TASK REQUIREMENTS: Copy, word for word, each line of the data below from the first through the line containing "formation energy per atom: 0.07 eV atom⁻¹", and stop there.

*** Begin section ***

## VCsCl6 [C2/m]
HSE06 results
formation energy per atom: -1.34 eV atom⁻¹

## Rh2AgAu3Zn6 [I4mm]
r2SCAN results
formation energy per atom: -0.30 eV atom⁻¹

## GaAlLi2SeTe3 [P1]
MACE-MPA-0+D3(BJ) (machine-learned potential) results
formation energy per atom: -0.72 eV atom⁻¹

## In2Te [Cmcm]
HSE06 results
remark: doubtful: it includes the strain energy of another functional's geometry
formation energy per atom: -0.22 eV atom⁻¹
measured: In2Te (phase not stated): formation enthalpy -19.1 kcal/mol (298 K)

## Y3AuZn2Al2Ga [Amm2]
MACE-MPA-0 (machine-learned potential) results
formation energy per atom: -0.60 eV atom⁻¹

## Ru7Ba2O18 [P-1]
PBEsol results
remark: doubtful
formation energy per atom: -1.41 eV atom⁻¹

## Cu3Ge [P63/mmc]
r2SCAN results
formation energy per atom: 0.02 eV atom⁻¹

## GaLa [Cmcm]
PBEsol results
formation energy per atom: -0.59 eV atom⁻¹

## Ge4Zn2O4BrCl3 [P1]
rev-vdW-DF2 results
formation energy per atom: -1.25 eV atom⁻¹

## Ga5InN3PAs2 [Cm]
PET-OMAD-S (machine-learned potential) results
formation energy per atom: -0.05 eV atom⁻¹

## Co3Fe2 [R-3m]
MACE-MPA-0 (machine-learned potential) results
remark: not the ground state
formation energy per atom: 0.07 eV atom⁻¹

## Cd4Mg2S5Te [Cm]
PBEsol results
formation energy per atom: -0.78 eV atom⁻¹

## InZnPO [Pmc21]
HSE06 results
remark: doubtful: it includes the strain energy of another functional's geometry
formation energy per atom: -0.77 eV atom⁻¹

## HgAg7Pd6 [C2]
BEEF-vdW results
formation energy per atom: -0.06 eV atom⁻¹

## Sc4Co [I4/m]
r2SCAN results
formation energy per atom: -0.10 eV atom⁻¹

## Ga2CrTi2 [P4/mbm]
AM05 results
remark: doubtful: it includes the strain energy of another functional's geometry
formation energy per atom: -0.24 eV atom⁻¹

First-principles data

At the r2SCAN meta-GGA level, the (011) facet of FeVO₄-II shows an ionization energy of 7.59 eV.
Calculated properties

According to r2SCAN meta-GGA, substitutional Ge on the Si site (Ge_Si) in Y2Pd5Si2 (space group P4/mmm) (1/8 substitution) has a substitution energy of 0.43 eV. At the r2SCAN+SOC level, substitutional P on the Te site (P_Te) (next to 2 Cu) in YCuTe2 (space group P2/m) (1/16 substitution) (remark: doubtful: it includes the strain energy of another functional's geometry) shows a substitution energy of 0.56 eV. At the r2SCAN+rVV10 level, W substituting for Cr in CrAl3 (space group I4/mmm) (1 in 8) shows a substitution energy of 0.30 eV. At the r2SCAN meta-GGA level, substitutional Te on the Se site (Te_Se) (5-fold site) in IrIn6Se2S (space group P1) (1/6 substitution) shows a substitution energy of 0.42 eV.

*** End section ***

RESPONSE BOX:
## VCsCl6 [C2/m]
HSE06 results
formation energy per atom: -1.34 eV atom⁻¹

## Rh2AgAu3Zn6 [I4mm]
r2SCAN results
formation energy per atom: -0.30 eV atom⁻¹

## GaAlLi2SeTe3 [P1]
MACE-MPA-0+D3(BJ) (machine-learned potential) results
formation energy per atom: -0.72 eV atom⁻¹

## In2Te [Cmcm]
HSE06 results
remark: doubtful: it includes the strain energy of another functional's geometry
formation energy per atom: -0.22 eV atom⁻¹
measured: In2Te (phase not stated): formation enthalpy -19.1 kcal/mol (298 K)

## Y3AuZn2Al2Ga [Amm2]
MACE-MPA-0 (machine-learned potential) results
formation energy per atom: -0.60 eV atom⁻¹

## Ru7Ba2O18 [P-1]
PBEsol results
remark: doubtful
formation energy per atom: -1.41 eV atom⁻¹

## Cu3Ge [P63/mmc]
r2SCAN results
formation energy per atom: 0.02 eV atom⁻¹

## GaLa [Cmcm]
PBEsol results
formation energy per atom: -0.59 eV atom⁻¹

## Ge4Zn2O4BrCl3 [P1]
rev-vdW-DF2 results
formation energy per atom: -1.25 eV atom⁻¹

## Ga5InN3PAs2 [Cm]
PET-OMAD-S (machine-learned potential) results
formation energy per atom: -0.05 eV atom⁻¹

## Co3Fe2 [R-3m]
MACE-MPA-0 (machine-learned potential) results
remark: not the ground state
formation energy per atom: 0.07 eV atom⁻¹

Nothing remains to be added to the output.